Wherever a line in the records below contains "alone", copy that line.

[Dataset entries]
·····

Relaxed structures: R-3m Ba3V2O8(01-12) on I-42d CuGaSe2(110)

2 cells of Ba3V2O8(01-12) on 2 of CuGaSe2(110), with [01-1-1] along [1-10]; the film is strained by +1.0% and −4.0% in the plane and +1.2% along its normal. The learned potential PET-MAD placed the film on the substrate, for up to three pairs of terminations. DFT then relaxed up to 6 Å on each side of the interface, with the rest of the substrate held and the rest of the film rigid, and the same atoms of each slab alone.

The interface (24 Ba, 24 Cu, 24 Ga, 64 O, 48 Se and 16 V atoms), relaxed in r2SCAN+rVV10:
200
Lattice="4.6083 6.4309 0 -8.9742 6.4309 0 0 0 56" pbc="T T F"
Se -3.401 2.473 7.111
Se -5.584 8.904 7.111
Se -7.938 5.701 7.453
Se -1.146 5.7 7.453
Ga -5.898 6.819 8.031
Ga 0.893 6.819 8.031
Cu -1.494 3.41 8.057
Cu -3.676 9.841 8.057
Cu -6.474 9.459 9.253
Cu 0.317 9.459 9.253
Se 0.098 2.423 9.466
Se -4.485 5.522 9.461
Se 2.306 5.522 9.461
Ga -2.25 6.434 9.45
Ga 4.541 6.435 9.45
Se -2.085 8.853 9.466
Ga -1.067 3.226 11.421
Se -7.863 5.647 11.441
Se -1.071 5.647 11.441
Cu -5.586 6.423 11.406
Cu 1.205 6.423 11.406
Se -5.537 8.832 11.397
Se 1.254 8.832 11.397
Ga -3.25 9.657 11.421
Cu 0 0 13.4
Se 0.021 2.399 13.415
Ga -4.487 3.215 13.4
Ga 2.304 3.215 13.4
Se -4.448 5.639 13.384
Se 2.343 5.639 13.384
Cu -2.183 6.431 13.4
Se -2.161 8.83 13.415
Se -3.356 2.424 15.393
Cu -1.091 3.215 15.378
Se -1.07 5.615 15.362
Ga -5.579 6.431 15.378
Ga 1.213 6.431 15.378
Se -5.539 8.855 15.393
Cu -3.274 9.646 15.378
Se -3.253 12.045 15.362
Se 0.039 2.424 17.34
Se -2.144 8.855 17.34
Ga 0 0 17.355
Cu -4.487 3.215 17.355
Cu 2.304 3.215 17.355
Se -4.466 5.615 17.371
Se 2.326 5.615 17.371
Ga -2.183 6.431 17.355
Ga -1.091 3.215 19.333
Se -7.843 5.639 19.349
Se -1.052 5.639 19.349
Cu -5.579 6.431 19.333
Cu 1.213 6.431 19.333
Se -5.557 8.83 19.318
Se 1.234 8.83 19.318
Ga -3.274 9.646 19.333
Cu 0 0 21.311
Se 0.021 2.399 21.326
Ga -4.487 3.215 21.311
Ga 2.304 3.215 21.311
Se -4.448 5.639 21.296
Se 2.343 5.639 21.296
Cu -2.183 6.431 21.311
Se -2.161 8.83 21.326
Se -3.356 2.424 23.304
Cu -1.091 3.215 23.289
Se -1.07 5.615 23.274
Ga -5.579 6.431 23.289
Ga 1.213 6.431 23.289
Se -5.539 8.855 23.304
Cu -3.274 9.646 23.289
Se -3.253 12.045 23.274
Se 0.069 2.408 25.207
Se -4.422 5.574 25.23
Se -2.13 8.88 25.236
Se 2.305 5.627 25.296
Ga 4.593 6.41 25.282
Ga -2.164 6.462 25.263
Cu 0.147 9.601 25.318
Cu -6.649 9.666 25.28
Ga -1.152 3.214 27.117
Cu -5.634 6.417 27.052
Se -1.004 5.632 27.241
Se -5.481 8.8 27.206
Se -7.866 5.67 27.302
Se 1.219 8.801 27.323
Ga -3.197 9.683 27.258
Cu 1.305 6.387 27.36
Cu -2.504 6.381 28.887
Ga 2.241 3.281 29.035
Se -0.056 2.457 29.088
Se -4.788 5.714 29.141
Se -1.995 8.796 29.174
Ga -4.385 3.42 29.298
Se 2.506 5.638 29.277
Cu -8.85 6.484 29.4
O -6.461 8.9 30.752
O -2.232 5.703 30.941
O -3.683 3.246 31.07
Ba 0.224 4.89 31.259
O -8.189 6.641 31.338
Ba -4.056 7.861 31.34
V -3.022 4.628 31.977
V -7.384 8 31.962
O 0.504 2.549 32.84
O 2.255 5.114 32.937
O -4.115 5.53 32.93
Ba 2.705 7.744 32.875
O -4.404 9.914 32.923
Ba -2.069 11.149 32.946
O 0.187 6.818 32.961
O -2.141 8.454 32.99
O -1.848 4.042 33.053
O -6.261 7.407 33.095
V -5.419 10.92 33.822
V -0.881 7.757 33.89
O -4.474 12.232 34.392
O -0.012 8.971 34.687
Ba 0.299 4.65 34.878
Ba -4.184 7.87 34.906
O -1.619 6.702 35.041
O -6.091 9.958 35.085
O -1.328 2.332 35.394
O -5.851 5.588 35.412
Ba -3.229 4.459 35.605
Ba -7.719 7.678 35.627
O 1.681 6.51 36.068
O -2.85 9.764 36.052
V 2.582 7.818 36.669
V -1.906 11.034 36.669
O 1.064 3.406 37.361
O -1.152 4.966 37.376
O -3.423 6.622 37.361
O -5.639 8.181 37.376
Ba -0.91 7.695 37.523
Ba -5.397 10.91 37.523
O -0.786 0.779 37.665
O -3.006 2.33 37.688
O -5.273 3.995 37.665
O -7.493 5.545 37.688
V 0.087 4.356 38.375
V -4.4 7.571 38.375
O 1.021 5.613 39.054
O -3.466 8.829 39.054
Ba -3.192 4.509 39.404
Ba -7.679 7.724 39.404
O -0.629 3.383 39.603
O -5.117 6.599 39.603
O -0.189 8.669 40.003
O -4.676 11.884 40.003
Ba 2.375 7.54 40.203
Ba -2.112 10.755 40.203
O -1.831 6.432 40.552
O -6.318 9.647 40.552
V -0.904 7.693 41.232
V -5.391 10.909 41.232
O -0.15 1.625 41.939
O -2.421 3.281 41.924
O -4.638 4.84 41.939
O -6.908 6.497 41.924
Ba 0.092 4.354 42.086
Ba -4.395 7.57 42.086
O 0.337 7.085 42.228
O -4.15 10.3 42.228
O 2.604 5.42 42.251
O -1.883 8.635 42.251
V -3.398 4.231 42.938
V -7.885 7.446 42.938
O -2.491 5.508 43.586
O -6.978 8.724 43.586
Ba 2.406 7.581 43.999
Ba -2.081 10.797 43.999
O -4.086 3.25 44.179
O -8.573 6.465 44.179
O 0.766 5.301 44.592
O -3.721 8.517 44.592
Ba -1.121 7.402 44.741
Ba -5.608 10.618 44.741
O -0.832 3.073 45.13
O -5.319 6.289 45.13
V 0.073 4.333 45.841
V -4.414 7.548 45.841
Ba -3.411 4.206 46.561
O 3.196 6.269 46.586
Ba -7.898 7.421 46.561
O 0.907 7.92 46.597
O -1.291 9.484 46.586
O -3.58 11.135 46.597
O 1.362 3.683 46.745
O -0.954 5.343 46.748
O -3.126 6.899 46.745
O -5.441 8.559 46.748
V 2.219 7.318 47.562
V -2.268 10.534 47.562
O -1.448 2.184 48.023
O -5.935 5.399 48.023
Ba -1.097 7.427 48.324
Ba -5.584 10.642 48.324
O 1.57 6.42 48.857
O -2.917 9.635 48.857

The strained slab of R-3m Ba3V2O8(01-12) alone (24 Ba, 64 O and 16 V atoms), relaxed in r2SCAN+rVV10:
104
Lattice="4.6083 6.4309 0 -8.9742 6.4309 0 0 0 32" pbc="T T F"
O -2.235 5.548 6.943
O -6.726 8.765 6.944
Ba 0.35 4.608 7.454
Ba -4.138 7.822 7.455
O -3.616 3.213 7.72
O -8.112 6.434 7.725
V -2.94 4.664 8.214
V -7.429 7.882 8.216
O 0.411 2.477 9.05
O -4.079 5.688 9.043
O 2.319 5.171 9.067
O 0.115 6.681 9.06
O -2.168 8.386 9.065
O -4.373 9.896 9.06
O -1.698 4.22 9.33
O -6.184 7.434 9.329
Ba 2.518 7.899 9.264
Ba -1.972 11.115 9.265
V -0.887 7.709 9.969
V -5.375 10.924 9.97
O 0.073 8.937 10.668
O -4.414 12.151 10.669
Ba 0.329 4.658 11.068
Ba -4.157 7.873 11.068
O -1.593 6.755 11.221
O -6.08 9.969 11.222
O -1.301 2.382 11.64
O -5.788 5.598 11.64
Ba -3.202 4.476 11.792
Ba -7.69 7.691 11.793
O 1.705 6.552 12.212
O -2.782 9.767 12.212
V 2.607 7.827 12.872
V -1.88 11.042 12.872
O 1.09 3.415 13.564
O -1.127 4.974 13.579
O -3.397 6.63 13.564
O -5.614 8.189 13.579
Ba -0.885 7.703 13.726
Ba -5.372 10.918 13.726
O -0.761 0.787 13.868
O -2.98 2.338 13.891
O -5.248 4.003 13.868
O -7.467 5.553 13.891
V 0.112 4.364 14.578
V -4.375 7.58 14.578
O 1.046 5.621 15.257
O -3.441 8.837 15.257
Ba -3.166 4.517 15.608
Ba -7.653 7.732 15.608
O -0.604 3.391 15.807
O -5.091 6.607 15.807
O -0.164 8.677 16.206
O -4.651 11.892 16.206
Ba 2.4 7.548 16.406
Ba -2.087 10.764 16.406
O -1.806 6.44 16.755
O -6.293 9.655 16.755
V -0.878 7.701 17.435
V -5.365 10.917 17.435
O -0.125 1.633 18.142
O -2.395 3.29 18.127
O -4.612 4.849 18.142
O -6.883 6.505 18.127
Ba 0.117 4.362 18.289
Ba -4.37 7.578 18.289
O 0.362 7.093 18.431
O -4.125 10.309 18.431
O 2.63 5.428 18.454
O -1.857 8.643 18.454
V -3.373 4.239 19.141
V -7.86 7.455 19.141
O -2.466 5.517 19.79
O -6.953 8.732 19.79
Ba 2.432 7.589 20.203
Ba -2.055 10.805 20.203
O -4.06 3.258 20.382
O -8.547 6.474 20.382
O 0.791 5.309 20.796
O -3.696 8.525 20.796
Ba -1.096 7.41 20.944
Ba -5.583 10.626 20.944
O -0.806 3.081 21.333
O -5.294 6.297 21.333
V 0.099 4.341 22.044
V -4.388 7.556 22.044
Ba -3.385 4.214 22.764
O 3.222 6.277 22.79
Ba -7.872 7.429 22.764
O 0.933 7.928 22.8
O -1.265 9.492 22.79
O -3.554 11.143 22.8
O 1.387 3.691 22.948
O -3.1 6.907 22.948
O -0.929 5.351 22.951
O -5.416 8.567 22.951
V 2.244 7.326 23.765
V -2.243 10.542 23.765
O -1.422 2.192 24.227
O -5.909 5.408 24.227
Ba -1.072 7.435 24.527
Ba -5.559 10.65 24.527
O 1.595 6.428 25.061
O -2.892 9.643 25.061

·····

* RESPONSE AREA *
2 cells of Ba3V2O8(01-12) on 2 of CuGaSe2(110), with [01-1-1] along [1-10]; the film is strained by +1.0% and −4.0% in the plane and +1.2% along its normal. The learned potential PET-MAD placed the film on the substrate, for up to three pairs of terminations. DFT then relaxed up to 6 Å on each side of the interface, with the rest of the substrate held and the rest of the film rigid, and the same atoms of each slab alone.
The strained slab of R-3m Ba3V2O8(01-12) alone (24 Ba, 64 O and 16 V atoms), relaxed in r2SCAN+rVV10:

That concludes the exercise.